* [Aim of the task]
Exactly the lines from the first line of the listing through the line containing "Nb5Se4 (100) [I4/m]/AlF3" should appear in the output, unchanged.

* [Dataset records]
Estimated by a model fitted to DFT

I41/amd Zr9S2(001) on P42/mnm MoO2(001) / ML-estimated r2SCAN+rVV10 / work of separation W_sep 4 J m-2
Au (111) [Fm-3m]/TaB (010) [Cmcm] / ML-estimated r2SCAN+rVV10 / work of separation W_sep 3.8 J m-2
Fm-3m Ir(110) on P42/mnm Bi2MgO6(100) / ML-estimated r2SCAN+rVV10 (remark: this method failed a lab check: work of separation) / work of separation W_sep 3.7 J m-2
MnIr (101) [P4/mmm]/BeO2H2 (011) [P2_12_12_1] / ML-estimated r2SCAN+rVV10 (remark: this method failed a lab check: work of separation) / work of separation W_sep 0.8 J m-2
film of Y (0001) on HfO2 (001) (baddeleyite type) / ML-estimated r2SCAN+rVV10 (remark: this method failed a lab check: a work of adhesion's change between two substrates) / work of separation W_sep 2.3 J m-2
Ir (111) [Fm-3m]/CdTe (110) [F-43m] / ML-estimated r2SCAN+rVV10 (remark: this method failed a lab check: work of separation) / work of separation W_sep 1.5 J m-2
Nb5Se4 (100) [I4/m]/AlF3 (10-14) [R-3c] / ML-estimated r2SCAN+rVV10 (remark: this method failed a lab check: work of separation) / work of separation W_sep 0.9 J m-2
PtSn2 (111) [Fm-3m]/Te2O5 (100) [P2_1] / ML-estimated r2SCAN+rVV10 (remark: this method failed a lab check: work of separation) / work of separation W_sep 1.7 J m-2
TiRu (110) [Pm-3m]/BaMg2Sb2 (10-11) [P-3m1] / ML-estimated r2SCAN+rVV10 (remark: this method failed a lab check: work of separation) / work of separation W_sep 1.6 J m-2
F-43m GaSb(110) on I-42d CdSnP2(101) / ML-estimated r2SCAN+rVV10 / work of separation W_sep 0.8 J m-2
TiS3 (10-1) [P2_1/m]/Na3Sb (10-10) [P6_3/mmc] / ML-estimated r2SCAN+rVV10 / work of separation W_sep 0.5 J m-2
PtCoO2 (0001) [R-3m]/Mo2N (101) [I4_1/amd] / ML-estimated r2SCAN+rVV10 / work of separation W_sep 6.4 J m-2
Er (0001) [P6_3/mmc]/Sr (10-10) [P6_3/mmc] / ML-estimated r2SCAN+rVV10 / work of separation W_sep 1.4 J m-2
V5Si3 (101) [I4/mcm]/IrO2 (101) [P4_2/mnm] / ML-estimated r2SCAN+rVV10 / work of separation W_sep 5 J m-2
Y2BiO2 (103) [I4/mmm]/KF (100) [Fm-3m] / ML-estimated r2SCAN+rVV10 (remark: this method failed a lab check: work of separation) / work of separation W_sep 0.6 J m-2
TiTc (100) [Pm-3m]/CuAlTe2 (103) [I-42d] / ML-estimated r2SCAN+rVV10 (remark: this method failed a lab check: work of separation) / work of separation W_sep 2.9 J m-2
Surrogate-model predictions

m-HfO2, defect pair of a silicon substitutional on oxygen and a barium substitutional on hafnium by ML-estimated HSE06 (remark: shallow levels aren't counted) -> (-2/-3) charge transition level above the VBM 4.3 eV
tetragonal rutile SnO2, defect pair of an yttrium substitutional on tin and a titanium substitutional on tin by ML-estimated HSE06 -> complex binding energy (neutral pair from neutral constituents, energy released on pairing) 0.58 eV
MgO, defect pair of the chromium interstitial and a zirconium substitutional on magnesium by ML-estimated HSE06 (remark: shallow levels aren't counted) -> (0/-1) charge transition level above the VBM 6.43 eV
Si3N4 (space group P6_3/m), interstitial sulfur diffusion, β-phase, charge state +2 by ML-predicted HSE06 -> migration barrier 0.64 eV
low quartz (SiO2), defect pair of the sodium interstitial and a zinc substitutional on silicon by ML-estimated HSE06 -> complex binding energy (neutral pair from neutral constituents, energy released on pairing) 7.3 eV
ZnS (space group F-43m), nitrogen–vacancy pair moving on the sulfur sublattice, zinc-blende, charge state 0 by surrogate r2SCAN -> migration barrier 2.5 eV
cuprite (Cu2O), defect pair of a zinc substitutional on copper and a cadmium substitutional on copper by ML-predicted HSE06 -> complex binding energy ((Cd_Cu–Zn_Cu)⁺² from Cd_Cu⁺¹ + Zn_Cu⁺¹, energy released on pairing) -0.25 eV
hafnon (HfSiO4), defect pair of a lanthanum substitutional on hafnium and an arsenic substitutional on oxygen by estimated HSE06 -> complex binding energy ((As_O–La_Hf)⁺⁵ from As_O⁺⁵ + La_Hf⁰, energy released on pairing) 1.79 eV
InGaZnO4 (space group P2/m), Hf on Zn's site next to P on Ga's site, an ordered alloy by ML-predicted HSE06 -> complex binding energy ((Hf_Zn–P_Ga)⁺⁴ from Hf_Zn⁺² + P_Ga⁺², energy released on pairing) -0.91 eV
ZnSe, defect pair of a selenium vacancy defect and a strontium substitutional on zinc by ML-estimated HSE06 (remark: shallow levels aren't counted) -> (0/-2) charge transition level above the VBM 2.38 eV
GaAs, defect pair of the vanadium interstitial and a tin substitutional on gallium by ML-HSE06 -> complex binding energy ((Sn_Ga–vanadium_i)⁺³ from Sn_Ga⁺¹ + vanadium_i⁺², energy released on pairing) -0.63 eV
ZrSiO4 (space group I4_1/amd), defect pair of a cadmium substitutional on zirconium and an aluminum substitutional on zirconium by ML-predicted HSE06 -> complex binding energy ((Al_Zr–Cd_Zr)⁻² from Al_Zr⁻¹ + Cd_Zr⁻¹, energy released on pairing) 0.16 eV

* [Result below]
Estimated by a model fitted to DFT

I41/amd Zr9S2(001) on P42/mnm MoO2(001) / ML-estimated r2SCAN+rVV10 / work of separation W_sep 4 J m-2
Au (111) [Fm-3m]/TaB (010) [Cmcm] / ML-estimated r2SCAN+rVV10 / work of separation W_sep 3.8 J m-2
Fm-3m Ir(110) on P42/mnm Bi2MgO6(100) / ML-estimated r2SCAN+rVV10 (remark: this method failed a lab check: work of separation) / work of separation W_sep 3.7 J m-2
MnIr (101) [P4/mmm]/BeO2H2 (011) [P2_12_12_1] / ML-estimated r2SCAN+rVV10 (remark: this method failed a lab check: work of separation) / work of separation W_sep 0.8 J m-2
film of Y (0001) on HfO2 (001) (baddeleyite type) / ML-estimated r2SCAN+rVV10 (remark: this method failed a lab check: a work of adhesion's change between two substrates) / work of separation W_sep 2.3 J m-2
Ir (111) [Fm-3m]/CdTe (110) [F-43m] / ML-estimated r2SCAN+rVV10 (remark: this method failed a lab check: work of separation) / work of separation W_sep 1.5 J m-2
Nb5Se4 (100) [I4/m]/AlF3 (10-14) [R-3c] / ML-estimated r2SCAN+rVV10 (remark: this method failed a lab check: work of separation) / work of separation W_sep 0.9 J m-2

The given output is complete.